■ Your task ■
From the line below that contains "Cl27 -0.00071 0.00015 -0.00019" to the line that contains "In6 -0.00505 -0.00221 -0.00127", repeat every line exactly, both ends included, and nothing else.

Supplied data below:

Cl18 moved by 0.00000 0.01500 0.00000
Cl1 -0.00199 0.00605 0.00729
Cl2 0.00054 0.01413 -0.00377
Cl3 0.00045 -0.00022 -0.00042
Cl4 0.00072 0.00072 0.00021
Cl5 0.00062 0.00512 -0.00771
Cl6 -0.00160 0.01402 0.00402
Cl7 0.00059 -0.00008 0.00025
Cl8 0.00063 0.00004 0.00064
Cl9 0.00377 -0.00082 -0.00136
Cl10 -0.00266 0.00006 0.00065
Cl11 -0.00061 -0.00057 -0.00055
Cl12 0.00064 0.00024 0.00018
Cl13 -0.00095 -0.00038 -0.00027
Cl14 -0.00041 -0.00019 -0.00035
Cl15 0.00042 -0.01009 0.00002
Cl16 -0.00613 0.00427 -0.00485
Cl17 -0.00052 0.00399 0.00043
Cl18 0.00202 -0.09273 -0.00161
Cl19 0.00099 0.00080 0.00005
Cl20 0.00056 0.00347 0.00027
Cl21 -0.00070 0.00054 -0.00012
Cl22 -0.00061 -0.00038 -0.00022
Cl23 0.00063 -0.00003 0.00016
Cl24 0.00067 -0.00019 -0.00063
Cl25 0.00004 0.00006 0.00036
Cl26 0.00696 0.00352 0.00462
Cl27 -0.00006 0.00018 0.00019
Cl28 -0.00061 0.00059 0.00012
Cl29 0.00209 -0.00045 -0.00048
Cl30 -0.00144 -0.00002 -0.00028
Cl31 -0.00043 0.00037 -0.00004
Cl32 -0.00243 -0.00024 0.00059
In1 0.00275 -0.00775 0.00292
In2 -0.01998 0.03328 0.01132
In3 -0.00009 0.00056 0.00030
In4 -0.00006 -0.00036 0.00012
In5 0.01740 0.02931 -0.01013
In6 -0.00309 -0.00847 -0.00356
In7 0.00086 -0.00025 0.00022
In8 0.00030 -0.00058 -0.00014
Te1 -0.00086 0.00400 0.00040
Te2 0.00160 -0.00150 0.00116

Cl18 moved by -0.01433 0.00443 -0.00001
Cl1 0.00137 0.00240 0.00343
Cl2 0.00178 0.00278 -0.00011
Cl3 -0.00003 -0.00009 -0.00030
Cl4 0.00024 0.00046 0.00016
Cl5 0.00208 0.00133 -0.00106
Cl6 0.00093 0.00510 0.00151
Cl7 0.00030 -0.00002 0.00011
Cl8 0.00028 0.00020 0.00053
Cl9 0.00172 -0.00017 -0.00034
Cl10 -0.00306 0.00067 0.00088
Cl11 -0.00092 -0.00005 -0.00029
Cl12 -0.00191 0.00059 -0.00244
Cl13 -0.00104 -0.00027 -0.00030
Cl14 -0.00101 -0.00050 -0.00044
Cl15 -0.01401 -0.00259 0.00952
Cl16 -0.00444 0.00664 -0.00562
Cl17 -0.00002 0.00110 0.00049
Cl18 0.09025 -0.02940 -0.03745
Cl19 0.00152 0.00026 0.00005
Cl20 0.00121 0.00108 0.00028
Cl21 -0.00100 0.00073 -0.00013
Cl22 -0.00119 -0.00004 -0.00003
Cl23 0.00020 -0.00019 0.00021
Cl24 0.00016 -0.00010 -0.00069
Cl25 0.00135 0.00011 0.00037
Cl26 -0.00065 -0.00432 -0.00277
Cl27 -0.00071 0.00015 -0.00019
Cl28 -0.00085 0.00032 0.00014
Cl29 0.00248 0.00013 -0.00072
Cl30 -0.00179 0.00072 -0.00026
Cl31 -0.00130 0.00070 -0.00159
Cl32 -0.00301 -0.00053 0.00086
In1 -0.00343 -0.00302 0.00031
In2 -0.04120 0.03952 0.01952
In3 0.00160 0.00065 0.00051
In4 0.00136 0.00039 0.00038
In5 -0.02954 -0.01937 0.01368
In6 -0.00505 -0.00221 -0.00127
In7 0.00185 -0.00105 0.00029
In8 0.00116 -0.00071 -0.00026
Te1 0.00242 0.00232 0.00192
Te2 0.00190 -0.00371 0.00112

Cl18 moved by 0.01433 -0.00443 0.00001
Cl1 -0.00260 -0.00112 -0.00394
Cl2 -0.00287 -0.00297 0.00129
Cl3 0.00097 -0.00007 -0.00055
Cl4 0.00102 0.00084 0.00035
Cl5 -0.00363 -0.00136 -0.00024
Cl6 -0.00246 -0.00499 -0.00193
Cl7 0.00119 0.00010 0.00032
Cl8 0.00126 -0.00028 0.00070
Cl9 0.00311 0.00025 -0.00090
Cl10 -0.00196 -0.00055 0.00053
Cl11 0.00005 -0.00036 0.00049
Cl12 0.00288 0.00078 0.00320
Cl13 -0.00001 -0.00035 0.00025
Cl14 -0.00021 -0.00004 -0.00036
Cl15 0.01484 0.00292 -0.00948
Cl16 0.00517 -0.00601 0.00558
Cl17 -0.00092 -0.00125 0.00036
Cl18 -0.08952 0.02691 0.03549
Cl19 -0.00060 0.00063 0.00007
Cl20 -0.00003 -0.00090 0.00017
Cl21 0.00008 0.00015 0.00001
Cl22 0.00001 0.00022 -0.00043
Cl23 0.00108 -0.00030 0.00009
Cl24 0.00093 -0.00007 -0.00048
Cl25 -0.00011 -0.00068 0.00040
Cl26 0.00171 0.00368 0.00282
Cl27 -0.00016 0.00033 0.00009
Cl28 -0.00035 0.00011 0.00009
Cl29 0.00254 -0.00001 -0.00068
Cl30 0.00276 -0.00118 0.00004
Cl31 0.00040 0.00066 0.00094
Cl32 -0.00178 0.00061 0.00036
In1 0.00269 0.00320 -0.00114
In2 0.03901 -0.03676 -0.01897
In3 -0.00090 -0.00046 0.00032
In4 -0.00076 -0.00027 0.00039
In5 0.02985 0.01842 -0.01255
In6 0.00447 0.00071 0.00106
In7 -0.00128 -0.00042 -0.00009
In8 -0.00152 0.00038 -0.00058
Te1 -0.00246 0.00078 -0.00195
Te2 -0.00191 -0.00128 -0.00114

Cl19 moved by 0.00111 0.00000 -0.01496
Cl1 -0.00039 0.00121 0.00012
Cl2 -0.00073 0.00036 0.00018
Cl3 0.00030 0.00013 -0.00046
Cl4 0.00048 0.00047 0.00016
Cl5 -0.00638 -0.00561 0.00340
Cl6 0.00639 -0.00164 -0.00674
Cl7 0.00079 0.00011 0.00020
Cl8 0.00073 -0.00004 0.00055
Cl9 0.00229 0.00016 -0.00055
Cl10 -0.00258 0.00015 0.00076
Cl11 -0.00047 -0.00015 0.00013
Cl12 0.00015 0.00069 0.00023
Cl13 -0.00040 -0.00021 0.00004
Cl14 -0.00214 0.00004 -0.00138
Cl15 0.00094 0.00449 -0.00033
Cl16 0.00055 0.00109 -0.00031
Cl17 -0.00446 0.00376 -0.00052
Cl18 -0.00072 -0.00021 0.00000
Cl19 0.01275 -0.01811 0.07884
Cl20 0.00204 0.00792 -0.00829
Cl21 -0.00044 0.00048 -0.00003
Cl22 -0.00064 0.00031 -0.00024
Cl23 0.00061 -0.00028 0.00019
Cl24 0.00051 -0.00011 -0.00048
Cl25 0.00067 0.00061 0.00087
Cl26 0.00106 -0.00345 -0.02439
Cl27 0.00105 -0.00004 -0.00082
Cl28 -0.00094 -0.00039 0.00016
Cl29 0.00249 0.00004 -0.00066
Cl30 0.00062 -0.00006 -0.00003
Cl31 -0.00055 0.00067 -0.00041
Cl32 -0.00243 0.00004 0.00060
In1 -0.00005 -0.00315 -0.00087
In2 -0.00146 -0.00220 0.00018
In3 0.00069 0.00036 0.00123
In4 0.00089 0.00070 0.00001
In5 0.01017 0.01079 -0.00752
In6 -0.02192 0.00367 -0.03331
In7 0.00022 -0.00116 0.00020
In8 -0.00020 -0.00009 -0.00068
Te1 0.00037 0.00128 0.00026
Te2 0.00014 -0.00262 -0.00029

Cl19 moved by -0.00111 0.00000 0.01496
Cl1 -0.00087 0.00009 -0.00063
Cl2 -0.00036 -0.00054 0.00100
Cl3 0.00063 -0.00029 -0.00038
Cl4 0.00078 0.00083 0.00034
Cl5 0.00481 0.00553 -0.00475
Cl6 -0.00776 0.00168 0.00622
Cl7 0.00070 -0.00004 0.00024
Cl8 0.00080 -0.00004 0.00068
Cl9 0.00251 -0.00009 -0.00068
Cl10 -0.00244 -0.00002 0.00065
Cl11 -0.00041 -0.00025 0.00007
Cl12 0.00076 0.00067 0.00045
Cl13 -0.00066 -0.00040 -0.00009
Cl14 0.00090 -0.00058 0.00059
Cl15 0.00024 -0.00412 0.00014
Cl16 0.00033 -0.00061 0.00042
Cl17 0.00356 -0.00393 0.00133
Cl18 -0.00055 -0.00029 -0.00029
Cl19 -0.01437 0.01850 -0.08142
Cl20 -0.00089 -0.00800 0.00890
Cl21 -0.00048 0.00041 -0.00009
Cl22 -0.00054 -0.00013 -0.00021
Cl23 0.00065 -0.00021 0.00011
Cl24 0.00058 -0.00006 -0.00070
Cl25 0.00056 -0.00115 -0.00008
Cl26 -0.00003 0.00312 0.02445
Cl27 -0.00197 0.00053 0.00073
Cl28 -0.00026 0.00081 0.00008
Cl29 0.00254 0.00009 -0.00074
Cl30 0.00025 -0.00034 -0.00017
Cl31 -0.00037 0.00069 -0.00027
Cl32 -0.00237 0.00003 0.00062
In1 -0.00071 0.00337 0.00006
In2 0.00084 0.00235 -0.00098
In3 0.00004 -0.00017 -0.00040
In4 -0.00027 -0.00058 0.00078
In5 -0.00930 -0.01041 0.00816
In6 0.02338 -0.00532 0.03601
In7 0.00037 -0.00030 -0.00001
In8 -0.00013 -0.00025 -0.00015
Te1 -0.00036 0.00183 -0.00026
Te2 -0.00014 -0.00242 0.00029

Cl19 moved by 0.00000 -0.01500 0.00000
Cl1 -0.00067 -0.00037 -0.00081
Cl2 -0.00047 -0.00087 0.00103
Cl3 0.00053 0.00000 -0.00045
Cl4 0.00046 0.00070 0.00033
Cl5 -0.00984 -0.00117 -0.00689
Cl6 -0.00175 0.00258 0.00123
Cl7 0.00067 -0.00007 0.00018
Cl8 0.00068 -0.00019 0.00052
Cl9 0.00236 0.00001 -0.00064
Cl10 -0.00270 0.00024 0.00078
Cl11 -0.00065 -0.00021 -0.00018
Cl12 0.00016 0.00065 0.00012
Cl13 -0.00065 -0.00051 0.00006
Cl14 0.00027 -0.00045 -0.00002
Cl15 -0.00056 -0.01352 0.00122
Cl16 0.00022 -0.00098 0.00083
Cl17 0.00473 -0.00362 0.00280
Cl18 -0.00094 -0.00060 0.00008
Cl19 0.03835 0.06054 -0.01477
Cl20 0.00045 -0.00544 0.00606
Cl21 -0.00033 0.00021 -0.00009
Cl22 -0.00042 0.00026 -0.00032
Cl23 0.00036 -0.00034 0.00024
Cl24 0.00031 0.00009 -0.00067
Cl25 0.00121 -0.00390 -0.00047
Cl26 0.00041 -0.00051 0.00310
Cl27 -0.00109 0.00098 0.00019
Cl28 -0.00198 -0.00070 -0.00007
Cl29 0.00236 -0.00002 -0.00065
Cl30 0.00008 -0.00027 -0.00046
Cl31 -0.00063 0.00063 -0.00051
Cl32 -0.00260 -0.00018 0.00070
In1 -0.00116 0.00517 -0.00045
In2 0.00178 0.00541 -0.00154
In3 0.00066 -0.00097 0.00017
In4 0.00135 -0.00036 0.00077
In5 -0.02582 -0.03278 0.01542
In6 -0.00727 -0.00914 -0.00725
In7 0.00030 -0.00031 -0.00002
In8 0.00028 0.00072 -0.00043
Te1 0.00071 0.00201 0.00036
Te2 0.00084 -0.00269 0.00046

Cl19 moved by 0.00000 0.01500 0.00000
Cl1 -0.00057 0.00167 0.00031
Cl2 -0.00061 0.00069 0.00014
Cl3 0.00041 -0.00015 -0.00040
Cl4 0.00079 0.00060 0.00017
Cl5 0.00838 0.00103 0.00575
Cl6 0.00024 -0.00249 -0.00163
Cl7 0.00082 0.00014 0.00025
Cl8 0.00085 0.00011 0.00070
Cl9 0.00244 0.00007 -0.00059
Cl10 -0.00233 -0.00010 0.00062
Cl11 -0.00023 -0.00019 0.00038
Cl12 0.00075 0.00071 0.00056
Cl13 -0.00041 -0.00011 -0.00011
Cl14 -0.00152 -0.00008 -0.00079
Cl15 0.00177 0.01430 -0.00149
Cl16 0.00066 0.00148 -0.00074
Cl17 -0.00561 0.00347 -0.00193
Cl18 -0.00034 0.00007 -0.00038
Cl19 -0.03900 -0.06101 0.01623
Cl20 0.00074 0.00560 -0.00552
Cl21 -0.00059 0.00067 -0.00004
Cl22 -0.00075 -0.00008 -0.00014
Cl23 0.00090 -0.00015 0.00006
Cl24 0.00078 -0.00027 -0.00051
Cl25 0.00003 0.00328 0.00127
Cl26 0.00064 -0.00014 -0.00314
Cl27 0.00023 -0.00049 -0.00030
Cl28 0.00075 0.00111 0.00030
Cl29 0.00267 0.00015 -0.00075
Cl30 0.00079 -0.00013 0.00026
Cl31 -0.00028 0.00073 -0.00017
Cl32 -0.00220 0.00026 0.00053
In1 0.00040 -0.00498 -0.00040
In2 -0.00247 -0.00528 0.00079
In3 0.00008 0.00116 0.00066
In4 -0.00072 0.00047 0.00001
In5 0.02785 0.03374 -0.01577
In6 0.00651 0.00758 0.00679
In7 0.00029 -0.00114 0.00022
In8 -0.00060 -0.00105 -0.00041
Te1 -0.00070 0.00109 -0.00036
Te2 -0.00083 -0.00234 -0.00046

Cl19 moved by -0.01433 0.00443 -0.00001
Cl1 0.00017 0.00101 0.00019
Cl2 0.00014 0.00025 0.00032
Cl3 0.00012 0.00030 -0.00044
Cl4 0.00006 0.00037 0.00037
Cl5 -0.01023 -0.00837 -0.00505
Cl6 -0.00476 0.00032 0.00586
Cl7 0.00058 0.00002 0.00011
Cl8 0.00050 -0.00009 0.00043
Cl9 0.00221 0.00015 -0.00053
Cl10 -0.00292 0.00042 0.00090
Cl11 -0.00089 -0.00019 -0.00037
Cl12 -0.00005 0.00065 0.00003
Cl13 -0.00059 -0.00034 0.00007
Cl14 -0.00308 0.00066 -0.00220
Cl15 0.00293 0.00345 -0.00064
Cl16 0.00094 0.00043 -0.00005
Cl17 -0.00476 0.00681 -0.00268
Cl18 0.00036 -0.00065 -0.00011
Cl19 0.07101 0.01906 0.02329
Cl20 0.00320 0.00049 -0.00031
Cl21 -0.00048 0.00038 -0.00003
Cl22 -0.00061 0.00046 -0.00032
Cl23 0.00024 -0.00045 0.00027
Cl24 0.00013 0.00008 -0.00065
Cl25 0.00157 0.00028 0.00080
Cl26 0.00392 -0.00019 -0.00021
Cl27 -0.00309 0.00062 0.00115
Cl28 -0.00203 -0.00104 -0.00002
Cl29 0.00204 -0.00046 -0.00044
Cl30 -0.00010 -0.00045 -0.00051
Cl31 -0.00088 0.00045 -0.00054
Cl32 -0.00281 -0.00043 0.00082
In1 -0.00436 -0.00159 -0.00006
In2 -0.00336 -0.00055 0.00003
In3 0.00160 -0.00077 0.00102
In4 0.00198 0.00054 0.00056
In5 -0.02594 -0.02004 0.00871
In6 -0.02747 -0.00103 -0.02992
In7 0.00072 -0.00112 0.00014
In8 0.00055 0.00057 -0.00066
Te1 0.00146 0.00217 0.00033
Te2 0.00197 -0.00219 0.00034

Cl19 moved by 0.01433 -0.00443 0.00001
Cl1 -0.00142 0.00029 -0.00070
Cl2 -0.00123 -0.00042 0.00086
Cl3 0.00082 -0.00045 -0.00041
Cl4 0.00119 0.00093 0.00014
Cl5 0.00882 0.00846 0.00390
Cl6 0.00338 -0.00025 -0.00642
Cl7 0.00091 0.00005 0.00033
Cl8 0.00103 0.00000 0.00080
Cl9 0.00258 -0.00007 -0.00069
Cl10 -0.00211 -0.00028 0.00051
Cl11 0.00001 -0.00022 0.00057
Cl12 0.00096 0.00072 0.00065
Cl13 -0.00047 -0.00028 -0.00011
Cl14 0.00176 -0.00115 0.00132
Cl15 -0.00170 -0.00308 0.00040
Cl16 -0.00006 0.00006 0.00015
Cl17 0.00397 -0.00710 0.00361
Cl18 -0.00163 0.00015 -0.00019
Cl19 -0.07049 -0.01887 -0.02407
Cl20 -0.00201 -0.00027 0.00074
Cl21 -0.00043 0.00050 -0.00009
Cl22 -0.00057 -0.00028 -0.00014
Cl23 0.00102 -0.00005 0.00003
Cl24 0.00095 -0.00025 -0.00052
Cl25 -0.00035 -0.00082 0.00000
Cl26 -0.00281 -0.00047 0.00027
Cl27 0.00211 -0.00012 -0.00119
Cl28 0.00078 0.00142 0.00025
Cl29 0.00298 0.00059 -0.00097
Cl30 0.00097 0.00005 0.00031
Cl31 -0.00004 0.00090 -0.00014
Cl32 -0.00199 0.00050 0.00041
In1 0.00365 0.00176 -0.00077
In2 0.00274 0.00069 -0.00081
In3 -0.00086 0.00093 -0.00017
In4 -0.00134 -0.00042 0.00023
In5 0.02624 0.02029 -0.00811
In6 0.02705 -0.00032 0.03086
In7 -0.00014 -0.00035 0.00005
In8 -0.00088 -0.00088 -0.00019
Te1 -0.00144 0.00094 -0.00033
Te2 -0.00195 -0.00284 -0.00034

Cl20 moved by 0.00111 0.00000 -0.01496
Cl1 -0.00060 0.00040 -0.00008
Cl2 -0.00287 0.00184 -0.00022
Cl3 0.00048 -0.00009 -0.00046
Cl4 0.00068 0.00062 0.00023
Cl5 -0.00070 0.00023 -0.00047
Cl6 -0.00339 -0.00231 -0.00127
Cl7 0.00093 0.00017 0.00028
Cl8 0.00082 -0.00001 0.00060
Cl9 0.00252 -0.00003 -0.00067
Cl10 -0.00239 -0.00003 0.00064
Cl11 -0.00032 -0.00020 0.00022
Cl12 0.00055 0.00067 0.00042
Cl13 -0.00060 -0.00040 0.00004
Cl14 -0.00073 -0.00038 -0.00042
Cl15 0.00061 0.00019 -0.00020
Cl16 0.00012 0.00157 -0.00014
Cl17 0.01047 0.00018 -0.00302
Cl18 -0.00063 -0.00029 -0.00031
Cl19 0.00151 0.00631 -0.00862
Cl20 -0.04434 0.00027 0.04556
Cl21 -0.00058 0.00054 -0.00008
Cl22 -0.00060 0.00008 -0.00024
Cl23 0.00088 -0.00024 0.00012
Cl24 0.00074 -0.00021 -0.00053
Cl25 0.00174 -0.00581 -0.00872
Cl26 0.00027 -0.00176 -0.00030
Cl27 -0.00044 0.00027 0.00001
Cl28 -0.00011 0.00020 -0.00004
Cl29 0.00267 0.00033 -0.00085
Cl30 0.00047 -0.00019 -0.00007
Cl31 -0.00032 0.00079 -0.00034
Cl32 -0.00232 0.00013 0.00057
In1 0.02059 -0.01855 -0.01339
In2 -0.00195 0.00078 0.00145
In3 0.00007 0.00049 0.00073
In4 0.00004 0.00034 -0.00003
In5 -0.00155 -0.00074 0.00236
In6 0.01967 0.01769 -0.01240
In7 -0.00002 -0.00110 0.00041
In8 -0.00045 -0.00046 -0.00086
Te1 -0.00037 0.00153 -0.00003
Te2 -0.00057 -0.00282 0.00013

Cl20 moved by -0.00111 0.00000 0.01496
Cl1 -0.00065 0.00091 -0.00041
Cl2 0.00179 -0.00201 0.00136
Cl3 0.00046 -0.00007 -0.00039
Cl4 0.00058 0.00068 0.00027
Cl5 -0.00083 -0.00032 -0.00076
Cl6 0.00191 0.00238 0.00079
Cl7 0.00055 -0.00010 0.00016
Cl8 0.00071 -0.00007 0.00062
Cl9 0.00228 0.00011 -0.00056
Cl10 -0.00264 0.00016 0.00077
Cl11 -0.00056 -0.00020 -0.00002
Cl12 0.00036 0.00069 0.00026
Cl13 -0.00046 -0.00022 -0.00008
Cl14 -0.00049 -0.00016 -0.00038
Cl15 0.00059 0.00023 -0.00003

End of Supplied data.

■ Answer space ■
Cl27 -0.00071 0.00015 -0.00019
Cl28 -0.00085 0.00032 0.00014
Cl29 0.00248 0.00013 -0.00072
Cl30 -0.00179 0.00072 -0.00026
Cl31 -0.00130 0.00070 -0.00159
Cl32 -0.00301 -0.00053 0.00086
In1 -0.00343 -0.00302 0.00031
In2 -0.04120 0.03952 0.01952
In3 0.00160 0.00065 0.00051
In4 0.00136 0.00039 0.00038
In5 -0.02954 -0.01937 0.01368
In6 -0.00505 -0.00221 -0.00127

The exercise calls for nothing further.